Problem description: What appears from the first line of the records below through the line containing "[PBE] Mn2PtNiSb2 (space" must be reproduced verbatim.

::: Material provided

First-principles data

[LDA] MoVS4 (space group P-3m1), +0.5% uniaxial strain along [1-100]: density of states within about 0.4 eV of the Fermi level = 0.392 states/eV per atom, largest spin moment on one atom = 0.001 μB
[PBEsol] HfCo5NiGe6 (space group Cmm2, #35), at 15 GPa: density of states within about 0.4 eV of the Fermi level = 0.654 states/eV per atom, spin polarisation near the Fermi level = 1.61 %, largest spin moment on one atom = 0.101 μB
[optB88-vdW] ThCo3 (space group R-3m), +1% biaxial strain in the (0001) plane: density of states within about 0.4 eV of the Fermi level = 1.487 states/eV per atom, spin polarisation near the Fermi level = -9.81 %, largest spin moment on one atom = 0.373 μB
[PBE] Mn2PtNiSb2 (space group P-62m, #189): density of states within about 0.4 eV of the Fermi level = 0.640 states/eV per atom, spin polarisation near the Fermi level = -24.86 %, largest spin moment on one atom = 3.545 μB
[PBEsol] HfMoZrNbO8 (space group P2, #3): density of states within about 0.4 eV of the Fermi level = 0.229 states/eV per atom, spin polarisation near the Fermi level = 56.32 %
[PBE] B-phase vanadium(IV) oxide, +5.4% shear strain between [010] and [001]: density of states within about 0.4 eV of the Fermi level = 0.385 states/eV per atom, spin polarisation near the Fermi level = 95.13 %, largest spin moment on one atom = 1.273 μB
[PBE] Hf3Ta3BC5 (space group Cm, #8), -0.8% biaxial strain in the (001) plane: density of states within about 0.4 eV of the Fermi level = 0.263 states/eV per atom
[r2SCAN] In6GaSb7 (space group R3m, #160), +1.6% biaxial strain in the (0001) plane, other dimensions held (remark: doubtful): density of states within about 0.4 eV of the Fermi level = 0.040 states/eV per atom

Computed values

According to r2SCAN, rock salt strontium sulfide (space group Fm$\bar{3}$m) (at p = 3 GPa) has a m$_{h}$* (harmonic average over directions) of 0.538 m_e and a temperature of fusion (T$_{fus}$) of 3103 K. In the lab, SrS (cubic, Fm-3m) at ambient pressure shows a melting point of 2227 °C.
At the r2SCAN+rVV10 level, As$_{3}$N$_{5}$ (space group Imm2) (ε$_{biax}$ = +2.4% in the (100) plane, all other strains zero) shows a m$_{h}$* (harmonic average over directions) of 1.375 m_e, a strain energy of 6.453 meV per atom and a mean in-plane stress (negative in compression) of 4.027 GPa.
At the GFN1-xTB (tight binding) level, ZrSi$_{7}$C$_{8}$ (space group P3m1) shows a m$_{h}$* (harmonic average over directions) of 1.264 m_e.
At the r2SCAN+D3(BJ) level, Ga$_{2}$S$_{2}$Te (space group I4$_{1}$md) ((001) in-plane biaxial strain of +2.4%) (remark: doubtful) shows a m$_{h}$* (harmonic average over directions) of 1.905 m_e.
According to r2SCAN, SrPbSn$_{2}$O$_{6}$ (space group P4/mmm) (remark: doubtful) has a m$_{h}$* (harmonic average over directions) of 1.341 m_e.
According to LDA, In2GaYN4 (space group Pm) (+2% uniaxial strain along [001], other dimensions held) has a m$_{h}$* (harmonic average over directions) of 1.905 m_e.
At the PBEsol level, ScTaO$_{4}$ (scandium tantalate) (space group I$\bar{4}$m2) shows a m$_{h}$* (harmonic average over directions) of 1.754 m_e, a G$_{Hill}$ of 55.52 GPa, a VRH Young's modulus of 150.8 GPa, a stiffness matrix element C11 of 399.4 GPa and a stiffness matrix element C12 of 102.1 GPa.
At the PBEsol level, a 2D sheet of ZrSn$_{3}$S$_{8}$ (in-plane ε$_{xx}$ = ε$_{yy}$ = +1.2%) shows a m$_{h}$* (harmonic average over directions) of 0.366 m_e, a strain energy of 2.827 meV per atom and an average in-plane stress σ$_{2D}$ (+ tensile, − compressive) of 0.987 N/m.
According to PBEsol+U, Ba$_{2}$TiMnO$_{6}$ (space group Fm$\bar{3}$m) (remark: not the ground state; doubtful) has a m$_{h}$* (harmonic average over directions) of 1.113 m_e.
According to PBE, h-boron nitride (at p = 4.5 GPa) (remark: doubtful) has a m$_{h}$* (harmonic average over directions) of 0.868 m_e.
According to PBEsol, K$_{4}$CdP$_{2}$ (space group R$\bar{3}$m) (uniaxially strained by -1.6% along [11$\bar{2}$0]) (remark: doubtful) has a m$_{h}$* (harmonic average over directions) of 2.257 m_e.
According to PBE, SrPbCl$_{4}$ (space group R$\bar{3}$m) (remark: doubtful) has a m$_{h}$* (harmonic average over directions) of 1.131 m_e.
According to PBEsol, corundum-type indium oxide (space group R$\bar{3}$c) (remark: doubtful) has a m$_{h}$* (harmonic average over directions) of 1.631 m_e.
According to PBE, Li$_{6}$Se$_{2}$ClI (space group P4/mmm) has a m$_{h}$* (harmonic average over directions) of 0.940 m_e.
According to mBJ, anatase TiO2 (space group I41/amd) (-0.8% biaxial strain in the (100) plane) has a m$_{h}$* (harmonic average over directions) of 1.865 m_e. When unstrained TiO2 (anatase, I41/amd) is measured, the hole mass is 0.8 m_e (298 K).
At the LDA level, In2Ga6Se5S3 (space group P3m1) shows a m$_{h}$* (harmonic average over directions) of 0.203 m_e.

::::::

Answer to the problem:
First-principles data

[LDA] MoVS4 (space group P-3m1), +0.5% uniaxial strain along [1-100]: density of states within about 0.4 eV of the Fermi level = 0.392 states/eV per atom, largest spin moment on one atom = 0.001 μB
[PBEsol] HfCo5NiGe6 (space group Cmm2, #35), at 15 GPa: density of states within about 0.4 eV of the Fermi level = 0.654 states/eV per atom, spin polarisation near the Fermi level = 1.61 %, largest spin moment on one atom = 0.101 μB
[optB88-vdW] ThCo3 (space group R-3m), +1% biaxial strain in the (0001) plane: density of states within about 0.4 eV of the Fermi level = 1.487 states/eV per atom, spin polarisation near the Fermi level = -9.81 %, largest spin moment on one atom = 0.373 μB
[PBE] Mn2PtNiSb2 (space group P-62m, #189): density of states within about 0.4 eV of the Fermi level = 0.640 states/eV per atom, spin polarisation near the Fermi level = -24.86 %, largest spin moment on one atom = 3.545 μB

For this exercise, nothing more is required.